What is required: Both the line below containing "Cs2PbGeCl6 (P4mm) (temperature: 300)" and the line containing "2L-YAgP2Se6 was studied", along with every line between them, should be repeated exactly; no other line belongs in the answer.

══ Exercise data ══

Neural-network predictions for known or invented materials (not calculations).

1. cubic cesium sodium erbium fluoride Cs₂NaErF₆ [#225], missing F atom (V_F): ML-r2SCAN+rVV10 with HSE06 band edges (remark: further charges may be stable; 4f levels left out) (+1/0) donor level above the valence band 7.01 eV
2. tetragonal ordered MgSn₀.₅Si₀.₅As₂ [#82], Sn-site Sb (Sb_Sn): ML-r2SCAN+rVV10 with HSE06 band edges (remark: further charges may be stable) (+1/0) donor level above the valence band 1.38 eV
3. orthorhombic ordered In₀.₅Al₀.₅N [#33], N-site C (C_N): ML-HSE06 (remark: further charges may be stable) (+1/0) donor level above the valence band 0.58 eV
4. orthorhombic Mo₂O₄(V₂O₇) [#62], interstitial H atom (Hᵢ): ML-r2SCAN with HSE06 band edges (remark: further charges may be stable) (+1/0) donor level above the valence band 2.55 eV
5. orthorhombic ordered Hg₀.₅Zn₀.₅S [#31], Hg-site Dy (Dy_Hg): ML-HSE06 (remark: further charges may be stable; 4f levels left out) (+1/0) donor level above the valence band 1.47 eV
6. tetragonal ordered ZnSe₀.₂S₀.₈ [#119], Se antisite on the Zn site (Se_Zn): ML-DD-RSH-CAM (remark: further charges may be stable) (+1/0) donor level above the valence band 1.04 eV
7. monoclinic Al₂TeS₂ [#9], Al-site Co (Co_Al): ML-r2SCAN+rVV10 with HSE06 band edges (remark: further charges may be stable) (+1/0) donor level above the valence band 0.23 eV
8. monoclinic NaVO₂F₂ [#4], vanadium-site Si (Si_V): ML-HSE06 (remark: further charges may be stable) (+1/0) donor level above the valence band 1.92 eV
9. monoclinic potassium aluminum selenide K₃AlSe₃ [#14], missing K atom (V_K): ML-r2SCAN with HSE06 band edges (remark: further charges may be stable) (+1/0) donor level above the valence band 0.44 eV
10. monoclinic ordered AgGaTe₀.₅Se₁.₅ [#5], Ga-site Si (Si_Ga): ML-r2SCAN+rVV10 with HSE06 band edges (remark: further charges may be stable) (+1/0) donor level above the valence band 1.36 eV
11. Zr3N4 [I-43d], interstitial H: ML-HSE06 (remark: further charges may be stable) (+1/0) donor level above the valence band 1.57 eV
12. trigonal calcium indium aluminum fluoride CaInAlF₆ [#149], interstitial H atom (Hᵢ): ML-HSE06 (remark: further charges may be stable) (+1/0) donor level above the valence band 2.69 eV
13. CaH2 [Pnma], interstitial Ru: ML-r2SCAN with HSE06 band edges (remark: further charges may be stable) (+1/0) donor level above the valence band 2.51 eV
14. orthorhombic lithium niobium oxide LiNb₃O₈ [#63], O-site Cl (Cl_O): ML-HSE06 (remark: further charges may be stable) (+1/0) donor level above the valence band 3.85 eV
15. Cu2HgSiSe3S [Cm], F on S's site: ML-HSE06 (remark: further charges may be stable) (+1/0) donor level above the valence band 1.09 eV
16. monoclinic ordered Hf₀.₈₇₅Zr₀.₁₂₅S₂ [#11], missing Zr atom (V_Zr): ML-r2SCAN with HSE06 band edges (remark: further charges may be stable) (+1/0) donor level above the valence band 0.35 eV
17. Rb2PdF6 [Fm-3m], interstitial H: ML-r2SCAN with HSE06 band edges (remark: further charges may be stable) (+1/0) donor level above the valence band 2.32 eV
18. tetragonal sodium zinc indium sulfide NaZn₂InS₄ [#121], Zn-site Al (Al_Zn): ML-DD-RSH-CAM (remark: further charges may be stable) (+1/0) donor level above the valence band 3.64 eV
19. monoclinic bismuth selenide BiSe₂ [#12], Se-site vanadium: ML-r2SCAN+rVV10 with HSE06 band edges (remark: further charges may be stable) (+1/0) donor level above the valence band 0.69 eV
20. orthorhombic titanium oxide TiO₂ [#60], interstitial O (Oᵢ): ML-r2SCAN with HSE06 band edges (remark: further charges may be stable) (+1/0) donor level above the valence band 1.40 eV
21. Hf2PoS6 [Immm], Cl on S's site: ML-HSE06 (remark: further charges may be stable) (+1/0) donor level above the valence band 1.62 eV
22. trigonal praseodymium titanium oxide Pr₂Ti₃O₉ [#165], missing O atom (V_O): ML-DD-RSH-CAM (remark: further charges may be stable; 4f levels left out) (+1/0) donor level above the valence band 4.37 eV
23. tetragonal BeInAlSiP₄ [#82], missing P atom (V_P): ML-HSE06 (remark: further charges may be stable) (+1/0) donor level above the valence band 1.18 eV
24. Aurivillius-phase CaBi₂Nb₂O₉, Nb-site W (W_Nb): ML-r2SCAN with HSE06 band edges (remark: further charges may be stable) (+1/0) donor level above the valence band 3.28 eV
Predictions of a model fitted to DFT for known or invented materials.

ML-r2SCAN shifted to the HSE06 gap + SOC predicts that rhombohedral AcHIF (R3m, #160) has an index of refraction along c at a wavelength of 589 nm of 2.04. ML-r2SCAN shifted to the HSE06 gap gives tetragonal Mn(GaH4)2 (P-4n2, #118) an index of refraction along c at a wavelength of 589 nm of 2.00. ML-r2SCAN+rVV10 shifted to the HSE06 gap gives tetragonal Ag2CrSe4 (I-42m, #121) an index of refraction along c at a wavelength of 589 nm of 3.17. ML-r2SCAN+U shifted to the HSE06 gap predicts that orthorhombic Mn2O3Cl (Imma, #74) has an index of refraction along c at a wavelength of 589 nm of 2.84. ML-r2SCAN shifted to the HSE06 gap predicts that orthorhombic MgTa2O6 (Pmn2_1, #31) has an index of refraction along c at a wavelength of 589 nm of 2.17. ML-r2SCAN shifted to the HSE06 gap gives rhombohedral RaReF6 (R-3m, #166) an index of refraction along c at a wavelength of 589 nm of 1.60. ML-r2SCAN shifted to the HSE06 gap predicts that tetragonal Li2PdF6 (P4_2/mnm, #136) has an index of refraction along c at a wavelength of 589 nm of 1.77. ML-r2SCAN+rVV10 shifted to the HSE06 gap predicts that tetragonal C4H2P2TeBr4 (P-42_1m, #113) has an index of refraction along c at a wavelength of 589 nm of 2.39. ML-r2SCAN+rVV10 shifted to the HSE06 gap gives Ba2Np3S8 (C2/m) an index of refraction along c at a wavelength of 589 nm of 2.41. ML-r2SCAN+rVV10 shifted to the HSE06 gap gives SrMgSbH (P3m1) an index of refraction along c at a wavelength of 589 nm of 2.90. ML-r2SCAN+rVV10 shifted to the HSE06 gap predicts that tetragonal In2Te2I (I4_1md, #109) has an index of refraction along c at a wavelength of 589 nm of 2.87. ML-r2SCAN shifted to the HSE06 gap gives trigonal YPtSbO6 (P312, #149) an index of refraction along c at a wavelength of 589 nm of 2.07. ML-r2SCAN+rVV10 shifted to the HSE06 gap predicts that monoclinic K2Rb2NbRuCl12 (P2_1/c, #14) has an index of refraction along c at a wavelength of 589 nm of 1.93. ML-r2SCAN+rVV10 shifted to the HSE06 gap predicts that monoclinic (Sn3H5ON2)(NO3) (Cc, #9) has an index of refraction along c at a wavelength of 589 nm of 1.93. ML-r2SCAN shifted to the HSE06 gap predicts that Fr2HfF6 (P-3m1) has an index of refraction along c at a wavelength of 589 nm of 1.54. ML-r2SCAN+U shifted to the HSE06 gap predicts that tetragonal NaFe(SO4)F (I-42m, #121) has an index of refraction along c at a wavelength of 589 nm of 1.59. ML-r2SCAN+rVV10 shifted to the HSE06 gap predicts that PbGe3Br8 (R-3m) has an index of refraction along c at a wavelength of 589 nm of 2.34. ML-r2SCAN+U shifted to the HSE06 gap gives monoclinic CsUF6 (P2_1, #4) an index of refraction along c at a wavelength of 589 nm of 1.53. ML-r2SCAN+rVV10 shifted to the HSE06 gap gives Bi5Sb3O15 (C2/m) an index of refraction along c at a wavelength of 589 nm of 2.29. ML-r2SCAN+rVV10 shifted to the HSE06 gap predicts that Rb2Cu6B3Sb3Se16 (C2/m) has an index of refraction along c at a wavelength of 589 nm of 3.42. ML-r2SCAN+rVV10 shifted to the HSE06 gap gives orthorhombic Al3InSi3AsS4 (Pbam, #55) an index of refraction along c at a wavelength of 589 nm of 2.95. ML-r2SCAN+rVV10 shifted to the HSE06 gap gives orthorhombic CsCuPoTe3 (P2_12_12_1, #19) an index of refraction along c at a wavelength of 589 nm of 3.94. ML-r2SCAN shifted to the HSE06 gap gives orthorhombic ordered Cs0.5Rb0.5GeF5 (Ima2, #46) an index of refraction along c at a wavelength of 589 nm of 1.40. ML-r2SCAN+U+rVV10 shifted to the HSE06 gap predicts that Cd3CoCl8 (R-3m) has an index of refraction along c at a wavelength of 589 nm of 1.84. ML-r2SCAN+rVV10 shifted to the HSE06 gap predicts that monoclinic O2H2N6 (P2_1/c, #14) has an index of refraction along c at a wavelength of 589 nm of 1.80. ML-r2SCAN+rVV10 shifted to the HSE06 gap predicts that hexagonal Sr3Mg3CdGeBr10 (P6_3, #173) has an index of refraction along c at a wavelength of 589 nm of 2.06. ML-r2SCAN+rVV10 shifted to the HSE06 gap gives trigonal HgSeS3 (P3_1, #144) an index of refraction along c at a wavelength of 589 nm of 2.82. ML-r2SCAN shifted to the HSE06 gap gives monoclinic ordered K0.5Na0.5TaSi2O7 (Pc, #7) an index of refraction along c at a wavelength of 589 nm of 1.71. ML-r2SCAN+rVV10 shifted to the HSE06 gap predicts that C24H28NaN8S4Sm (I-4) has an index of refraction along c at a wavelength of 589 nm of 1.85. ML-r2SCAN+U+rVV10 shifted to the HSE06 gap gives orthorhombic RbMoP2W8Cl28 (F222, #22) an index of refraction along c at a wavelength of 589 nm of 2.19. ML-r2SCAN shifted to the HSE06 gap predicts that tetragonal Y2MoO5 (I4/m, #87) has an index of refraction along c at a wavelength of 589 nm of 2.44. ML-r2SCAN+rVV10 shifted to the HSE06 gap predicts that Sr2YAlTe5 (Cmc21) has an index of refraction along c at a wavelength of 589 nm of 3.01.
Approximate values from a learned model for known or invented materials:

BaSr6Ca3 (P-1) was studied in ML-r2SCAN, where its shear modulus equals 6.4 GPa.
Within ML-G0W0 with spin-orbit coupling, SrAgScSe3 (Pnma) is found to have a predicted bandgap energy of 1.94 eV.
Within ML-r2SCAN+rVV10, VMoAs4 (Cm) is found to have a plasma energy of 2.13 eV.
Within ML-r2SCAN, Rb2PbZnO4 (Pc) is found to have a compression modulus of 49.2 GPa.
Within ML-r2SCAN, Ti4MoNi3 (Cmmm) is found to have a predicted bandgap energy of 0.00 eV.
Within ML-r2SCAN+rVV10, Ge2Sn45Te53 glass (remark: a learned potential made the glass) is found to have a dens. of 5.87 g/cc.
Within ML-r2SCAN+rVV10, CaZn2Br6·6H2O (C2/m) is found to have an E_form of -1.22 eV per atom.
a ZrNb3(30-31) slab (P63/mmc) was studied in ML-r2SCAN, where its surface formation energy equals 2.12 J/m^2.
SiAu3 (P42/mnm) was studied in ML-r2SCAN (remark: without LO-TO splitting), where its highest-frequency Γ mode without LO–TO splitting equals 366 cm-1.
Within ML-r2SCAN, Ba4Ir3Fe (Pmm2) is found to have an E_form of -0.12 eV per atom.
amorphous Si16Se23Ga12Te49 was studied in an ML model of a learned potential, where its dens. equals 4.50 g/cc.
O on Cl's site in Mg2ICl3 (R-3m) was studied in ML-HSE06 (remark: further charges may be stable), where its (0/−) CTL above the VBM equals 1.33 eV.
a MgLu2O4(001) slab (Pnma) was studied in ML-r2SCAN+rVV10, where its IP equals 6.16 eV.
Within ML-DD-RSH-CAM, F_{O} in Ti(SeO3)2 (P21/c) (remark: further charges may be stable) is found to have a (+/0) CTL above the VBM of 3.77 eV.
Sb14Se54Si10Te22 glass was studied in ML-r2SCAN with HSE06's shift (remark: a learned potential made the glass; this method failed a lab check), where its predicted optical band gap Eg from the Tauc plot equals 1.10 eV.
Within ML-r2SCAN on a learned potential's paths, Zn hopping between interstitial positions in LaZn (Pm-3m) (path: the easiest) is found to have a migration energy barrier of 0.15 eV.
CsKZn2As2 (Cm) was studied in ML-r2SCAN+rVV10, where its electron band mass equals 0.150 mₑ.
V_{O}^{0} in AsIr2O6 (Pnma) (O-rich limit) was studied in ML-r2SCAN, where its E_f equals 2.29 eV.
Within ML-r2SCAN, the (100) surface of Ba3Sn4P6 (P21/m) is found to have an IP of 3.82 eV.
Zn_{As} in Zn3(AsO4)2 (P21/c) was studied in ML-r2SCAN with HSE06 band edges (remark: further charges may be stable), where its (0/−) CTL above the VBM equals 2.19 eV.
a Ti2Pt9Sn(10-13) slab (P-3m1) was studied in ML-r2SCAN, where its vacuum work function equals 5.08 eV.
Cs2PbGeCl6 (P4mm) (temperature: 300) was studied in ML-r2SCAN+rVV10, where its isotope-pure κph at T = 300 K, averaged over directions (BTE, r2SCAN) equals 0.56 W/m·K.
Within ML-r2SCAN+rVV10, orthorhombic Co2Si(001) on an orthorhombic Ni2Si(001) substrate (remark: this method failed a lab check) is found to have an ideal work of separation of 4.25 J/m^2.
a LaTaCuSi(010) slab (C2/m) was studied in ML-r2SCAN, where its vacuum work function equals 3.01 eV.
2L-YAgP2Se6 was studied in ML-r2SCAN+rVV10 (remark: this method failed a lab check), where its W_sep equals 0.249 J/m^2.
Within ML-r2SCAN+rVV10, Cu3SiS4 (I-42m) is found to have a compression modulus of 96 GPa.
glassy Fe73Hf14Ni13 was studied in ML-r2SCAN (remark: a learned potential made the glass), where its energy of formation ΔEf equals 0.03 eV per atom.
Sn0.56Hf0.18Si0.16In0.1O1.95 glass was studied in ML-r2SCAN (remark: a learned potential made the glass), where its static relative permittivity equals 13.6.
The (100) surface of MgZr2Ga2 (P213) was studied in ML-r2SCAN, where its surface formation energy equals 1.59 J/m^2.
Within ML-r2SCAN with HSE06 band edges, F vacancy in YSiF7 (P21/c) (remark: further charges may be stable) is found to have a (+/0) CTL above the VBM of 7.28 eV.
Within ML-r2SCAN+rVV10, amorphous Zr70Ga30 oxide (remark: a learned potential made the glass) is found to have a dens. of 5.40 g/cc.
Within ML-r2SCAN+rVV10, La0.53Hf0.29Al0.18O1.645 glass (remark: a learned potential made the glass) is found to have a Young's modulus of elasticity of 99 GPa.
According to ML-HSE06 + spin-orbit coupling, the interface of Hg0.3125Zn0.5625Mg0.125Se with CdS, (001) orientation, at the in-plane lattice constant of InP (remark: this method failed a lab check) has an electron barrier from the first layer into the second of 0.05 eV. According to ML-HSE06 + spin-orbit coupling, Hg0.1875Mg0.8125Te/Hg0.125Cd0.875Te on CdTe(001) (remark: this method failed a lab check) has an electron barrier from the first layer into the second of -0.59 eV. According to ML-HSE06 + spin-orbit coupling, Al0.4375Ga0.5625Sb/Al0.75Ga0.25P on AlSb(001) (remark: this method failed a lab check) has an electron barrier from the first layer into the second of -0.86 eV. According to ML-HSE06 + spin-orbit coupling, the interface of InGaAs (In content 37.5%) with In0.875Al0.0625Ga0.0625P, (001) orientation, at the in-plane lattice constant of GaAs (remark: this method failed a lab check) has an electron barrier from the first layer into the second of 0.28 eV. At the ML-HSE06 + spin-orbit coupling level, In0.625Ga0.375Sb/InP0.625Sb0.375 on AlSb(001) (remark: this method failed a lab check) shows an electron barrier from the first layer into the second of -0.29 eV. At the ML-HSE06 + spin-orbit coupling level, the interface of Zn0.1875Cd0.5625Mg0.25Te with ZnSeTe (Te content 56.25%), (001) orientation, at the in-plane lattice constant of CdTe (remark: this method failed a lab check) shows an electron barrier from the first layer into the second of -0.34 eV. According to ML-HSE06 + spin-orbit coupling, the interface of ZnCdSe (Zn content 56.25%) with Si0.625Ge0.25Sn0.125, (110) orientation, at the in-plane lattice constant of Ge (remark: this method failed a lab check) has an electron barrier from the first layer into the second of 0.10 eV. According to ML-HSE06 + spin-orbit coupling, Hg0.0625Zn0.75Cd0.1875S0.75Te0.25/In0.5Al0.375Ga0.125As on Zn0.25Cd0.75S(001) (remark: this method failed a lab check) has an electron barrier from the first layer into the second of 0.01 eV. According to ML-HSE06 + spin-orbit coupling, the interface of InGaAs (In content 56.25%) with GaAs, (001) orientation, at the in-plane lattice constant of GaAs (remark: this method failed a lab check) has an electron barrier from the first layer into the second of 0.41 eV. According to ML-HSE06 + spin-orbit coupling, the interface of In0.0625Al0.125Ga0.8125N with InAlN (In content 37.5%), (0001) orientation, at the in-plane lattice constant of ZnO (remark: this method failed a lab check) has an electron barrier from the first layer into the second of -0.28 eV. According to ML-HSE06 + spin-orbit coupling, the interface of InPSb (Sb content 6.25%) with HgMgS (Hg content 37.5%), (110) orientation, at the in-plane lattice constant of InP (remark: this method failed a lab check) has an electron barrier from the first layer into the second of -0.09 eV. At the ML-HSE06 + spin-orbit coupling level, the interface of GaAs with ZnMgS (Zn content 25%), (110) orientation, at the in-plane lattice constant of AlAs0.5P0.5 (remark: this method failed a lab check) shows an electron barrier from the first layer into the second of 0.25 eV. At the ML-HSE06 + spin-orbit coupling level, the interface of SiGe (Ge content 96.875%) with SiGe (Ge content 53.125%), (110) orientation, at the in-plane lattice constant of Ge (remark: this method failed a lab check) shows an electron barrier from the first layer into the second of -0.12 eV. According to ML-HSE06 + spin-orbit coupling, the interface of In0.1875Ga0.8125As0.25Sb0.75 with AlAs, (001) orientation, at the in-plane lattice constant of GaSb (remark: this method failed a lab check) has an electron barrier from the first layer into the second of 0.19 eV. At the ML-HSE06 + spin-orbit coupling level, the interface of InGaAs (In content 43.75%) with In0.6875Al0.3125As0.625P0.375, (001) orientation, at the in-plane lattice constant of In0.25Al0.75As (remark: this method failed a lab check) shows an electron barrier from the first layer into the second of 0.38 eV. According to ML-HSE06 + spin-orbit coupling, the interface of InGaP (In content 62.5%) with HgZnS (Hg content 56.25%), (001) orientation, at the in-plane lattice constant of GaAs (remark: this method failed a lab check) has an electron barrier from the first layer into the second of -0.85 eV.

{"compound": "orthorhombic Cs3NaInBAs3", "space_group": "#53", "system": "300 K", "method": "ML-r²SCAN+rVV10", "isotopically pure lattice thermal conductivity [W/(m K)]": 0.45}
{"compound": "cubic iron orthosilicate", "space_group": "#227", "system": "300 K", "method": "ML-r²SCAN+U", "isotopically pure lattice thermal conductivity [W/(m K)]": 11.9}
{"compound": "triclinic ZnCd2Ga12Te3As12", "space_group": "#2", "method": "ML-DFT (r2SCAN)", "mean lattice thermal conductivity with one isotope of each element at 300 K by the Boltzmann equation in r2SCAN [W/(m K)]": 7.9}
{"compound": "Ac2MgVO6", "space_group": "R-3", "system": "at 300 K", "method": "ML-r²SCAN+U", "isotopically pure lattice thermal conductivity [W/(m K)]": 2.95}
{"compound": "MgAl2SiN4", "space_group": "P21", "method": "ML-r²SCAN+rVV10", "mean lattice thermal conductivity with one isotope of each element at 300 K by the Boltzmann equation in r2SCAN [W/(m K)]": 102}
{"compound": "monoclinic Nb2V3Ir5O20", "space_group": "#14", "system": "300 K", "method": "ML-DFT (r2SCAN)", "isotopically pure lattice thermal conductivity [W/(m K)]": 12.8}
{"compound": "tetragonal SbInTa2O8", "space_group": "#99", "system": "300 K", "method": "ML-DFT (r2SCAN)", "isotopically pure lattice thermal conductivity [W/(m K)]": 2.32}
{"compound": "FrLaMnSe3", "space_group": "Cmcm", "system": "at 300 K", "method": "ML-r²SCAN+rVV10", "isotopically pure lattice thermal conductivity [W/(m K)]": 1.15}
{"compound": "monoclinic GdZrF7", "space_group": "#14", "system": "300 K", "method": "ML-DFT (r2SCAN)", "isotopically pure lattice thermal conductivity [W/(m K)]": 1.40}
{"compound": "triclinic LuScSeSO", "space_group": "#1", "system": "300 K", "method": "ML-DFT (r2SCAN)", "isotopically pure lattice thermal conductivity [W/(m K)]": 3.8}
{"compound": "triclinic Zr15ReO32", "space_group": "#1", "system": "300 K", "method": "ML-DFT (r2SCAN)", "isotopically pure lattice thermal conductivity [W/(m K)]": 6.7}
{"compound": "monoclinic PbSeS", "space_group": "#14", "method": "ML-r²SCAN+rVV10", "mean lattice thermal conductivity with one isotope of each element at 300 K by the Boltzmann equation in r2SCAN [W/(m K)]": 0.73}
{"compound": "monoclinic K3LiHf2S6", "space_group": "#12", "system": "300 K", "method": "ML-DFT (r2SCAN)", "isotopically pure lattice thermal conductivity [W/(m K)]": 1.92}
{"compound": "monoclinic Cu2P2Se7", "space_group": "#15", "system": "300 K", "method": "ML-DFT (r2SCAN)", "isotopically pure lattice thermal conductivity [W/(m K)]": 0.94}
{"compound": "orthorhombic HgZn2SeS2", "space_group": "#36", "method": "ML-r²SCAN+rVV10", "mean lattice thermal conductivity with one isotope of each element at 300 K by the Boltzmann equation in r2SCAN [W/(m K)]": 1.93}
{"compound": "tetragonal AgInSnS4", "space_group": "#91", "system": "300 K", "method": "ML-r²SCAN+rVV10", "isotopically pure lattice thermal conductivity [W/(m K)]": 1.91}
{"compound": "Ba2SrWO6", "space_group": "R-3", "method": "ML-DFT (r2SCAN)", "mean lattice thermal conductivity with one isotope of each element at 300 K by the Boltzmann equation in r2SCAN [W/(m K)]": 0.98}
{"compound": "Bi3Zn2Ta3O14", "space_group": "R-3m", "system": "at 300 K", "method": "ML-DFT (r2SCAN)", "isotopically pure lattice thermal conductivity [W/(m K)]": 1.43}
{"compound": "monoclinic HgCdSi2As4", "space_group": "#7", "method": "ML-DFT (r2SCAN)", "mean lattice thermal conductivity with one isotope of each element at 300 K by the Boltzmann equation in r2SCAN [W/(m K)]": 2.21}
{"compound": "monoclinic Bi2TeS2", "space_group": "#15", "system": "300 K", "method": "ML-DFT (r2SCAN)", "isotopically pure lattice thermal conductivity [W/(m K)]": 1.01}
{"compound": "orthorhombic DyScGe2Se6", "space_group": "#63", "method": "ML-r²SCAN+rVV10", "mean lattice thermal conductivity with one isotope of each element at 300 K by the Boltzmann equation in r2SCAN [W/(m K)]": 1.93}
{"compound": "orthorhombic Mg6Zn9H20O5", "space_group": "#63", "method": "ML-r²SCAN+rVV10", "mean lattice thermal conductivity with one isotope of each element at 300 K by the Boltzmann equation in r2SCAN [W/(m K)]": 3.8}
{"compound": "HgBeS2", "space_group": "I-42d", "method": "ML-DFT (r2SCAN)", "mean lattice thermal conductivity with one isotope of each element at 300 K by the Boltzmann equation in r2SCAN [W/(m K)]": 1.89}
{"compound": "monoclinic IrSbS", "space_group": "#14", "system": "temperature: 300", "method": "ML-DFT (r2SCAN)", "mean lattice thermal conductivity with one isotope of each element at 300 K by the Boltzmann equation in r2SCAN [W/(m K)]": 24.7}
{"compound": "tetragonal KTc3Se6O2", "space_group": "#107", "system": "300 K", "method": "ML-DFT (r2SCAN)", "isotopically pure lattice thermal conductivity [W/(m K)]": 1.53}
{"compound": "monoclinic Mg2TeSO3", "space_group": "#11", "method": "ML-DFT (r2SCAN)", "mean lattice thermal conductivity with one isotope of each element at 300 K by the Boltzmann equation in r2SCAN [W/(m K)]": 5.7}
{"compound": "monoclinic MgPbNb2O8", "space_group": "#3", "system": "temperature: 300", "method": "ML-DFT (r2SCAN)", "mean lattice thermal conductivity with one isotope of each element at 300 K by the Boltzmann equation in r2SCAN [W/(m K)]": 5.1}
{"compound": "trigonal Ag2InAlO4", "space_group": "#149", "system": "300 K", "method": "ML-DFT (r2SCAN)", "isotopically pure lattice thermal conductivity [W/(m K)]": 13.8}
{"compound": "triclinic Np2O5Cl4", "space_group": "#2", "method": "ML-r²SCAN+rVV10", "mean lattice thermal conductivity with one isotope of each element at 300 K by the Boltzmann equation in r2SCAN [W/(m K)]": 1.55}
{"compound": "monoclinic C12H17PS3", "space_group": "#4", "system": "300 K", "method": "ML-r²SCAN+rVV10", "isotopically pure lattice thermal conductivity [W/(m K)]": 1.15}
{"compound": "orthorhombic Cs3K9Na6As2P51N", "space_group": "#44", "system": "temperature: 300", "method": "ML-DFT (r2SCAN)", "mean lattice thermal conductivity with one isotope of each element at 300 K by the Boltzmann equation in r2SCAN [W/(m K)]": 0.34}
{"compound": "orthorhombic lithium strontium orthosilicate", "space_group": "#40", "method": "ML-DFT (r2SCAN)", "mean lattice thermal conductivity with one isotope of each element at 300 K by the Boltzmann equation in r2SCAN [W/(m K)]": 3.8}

═══

Output of the exercise:
Cs2PbGeCl6 (P4mm) (temperature: 300) was studied in ML-r2SCAN+rVV10, where its isotope-pure κph at T = 300 K, averaged over directions (BTE, r2SCAN) equals 0.56 W/m·K.
Within ML-r2SCAN+rVV10, orthorhombic Co2Si(001) on an orthorhombic Ni2Si(001) substrate (remark: this method failed a lab check) is found to have an ideal work of separation of 4.25 J/m^2.
a LaTaCuSi(010) slab (C2/m) was studied in ML-r2SCAN, where its vacuum work function equals 3.01 eV.
2L-YAgP2Se6 was studied in ML-r2SCAN+rVV10 (remark: this method failed a lab check), where its W_sep equals 0.249 J/m^2.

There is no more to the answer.